WORK REQUEST:
Filter the listing below, copying every line in which the word "electrons" appears.

DATA IN THIS EXERCISE:
Surrogate-model predictions for real and hypothetical materials:

ML-r2SCAN+rVV10 run on Sn₆H₁₃N₃O₂S (space group P1̄) finished: electron effective mass m* = 0.7 m0
ML-r2SCAN+rVV10 run on BiMnCs (space group P4/nmm) finished: electron effective mass m* = 0.4 m0
ML-r2SCAN+rVV10 run on H12C15Br2O3 (space group P3) finished: electron effective mass m* = 7 m0
ML-DFT-r2SCAN run on Be₆Ge₂SiO₁₂ (space group P1̄) finished: electron effective mass m* = 0.5 m0
ML-DFT-r2SCAN run on Ga2Ge2O7 (space group P21/c) finished: electron effective mass m* = 0.3 m0
ML-DFT-r2SCAN run on GaNa₃Rb₂S₄ (space group Ibam) finished: electron effective mass m* = 0.3 m0
ML-HSE06 with spin-orbit coupling where it matters, over all directions run on C₁₇H₁₈N₄S (space group P1̄), carriers: electrons finished: electron effective mass m* = 6 m0
ML-r2SCAN+rVV10 run on K2RbSm3Cd3Te9 (space group P-1) finished: electron effective mass m* = 0.6 m0
ML-HSE06 with spin-orbit coupling where it matters, over all directions run on W2MoSe6 (space group P63/mcm), carriers: electrons finished: electron effective mass m* = 0.7 m0
ML-DFT-r2SCAN run on TiCu₂F₈ (space group C2/m) finished: electron effective mass m* = 12 m0
ML-r2SCAN+rVV10 run on C9H10BrNO (space group Cc) finished: electron effective mass m* = 5 m0
ML-r2SCAN+rVV10 run on C₆H₁₆Cu₂Br₂F₁₂ (space group Amm2) finished: electron effective mass m* = 5 m0
ML-DFT-r2SCAN run on LiCuMgF6 (space group P-1) finished: electron effective mass m* = 13 m0
ML-DFT-r2SCAN run on MgCeSr₂S₅ (space group Cmc2₁) finished: electron effective mass m* = 41 m0
ML-DFT-r2SCAN run on Cd₃Mg₂CaO₆ (space group C2) finished: electron effective mass m* = 0.3 m0
ML-DFT-r2SCAN run on Te₂Mg₃SnP₄ (space group Cm) finished: electron effective mass m* = 0.3 m0
ML-DFT-r2SCAN run on C₁₀H₆F₂N₄ (space group P1̄) finished: electron effective mass m* = 5 m0
ML-r2SCAN+rVV10 run on RuGaCl₆ (space group C2) finished: electron effective mass m* = 13 m0
ML-r2SCAN+rVV10 run on C₂Cl₂O₄Pb (space group P2₁2₁2₁) finished: electron effective mass m* = 6 m0
ML-r2SCAN+rVV10 run on C₁₀H₁₆B₂Cl₆As₂ (space group Cm) finished: electron effective mass m* = 3 m0
ML-DFT-r2SCAN run on KLi(NO3)2 (space group C2/m) finished: electron effective mass m* = 5 m0
ML-HSE06 with spin-orbit coupling where it matters, over all directions run on MgGaGeF (space group R3) finished: electron effective mass m* = 0.3 m0
ML-r2SCAN+rVV10 run on Ge₁₄H₁₂Br₂O₂ (space group P1̄) finished: electron effective mass m* = 0.5 m0
ML-DFT-r2SCAN run on KCs₂AsO₄ (space group P2₁/m) finished: electron effective mass m* = 0.4 m0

RESPONSE AREA:
ML-HSE06 with spin-orbit coupling where it matters, over all directions run on C₁₇H₁₈N₄S (space group P1̄), carriers: electrons finished: electron effective mass m* = 6 m0
ML-HSE06 with spin-orbit coupling where it matters, over all directions run on W2MoSe6 (space group P63/mcm), carriers: electrons finished: electron effective mass m* = 0.7 m0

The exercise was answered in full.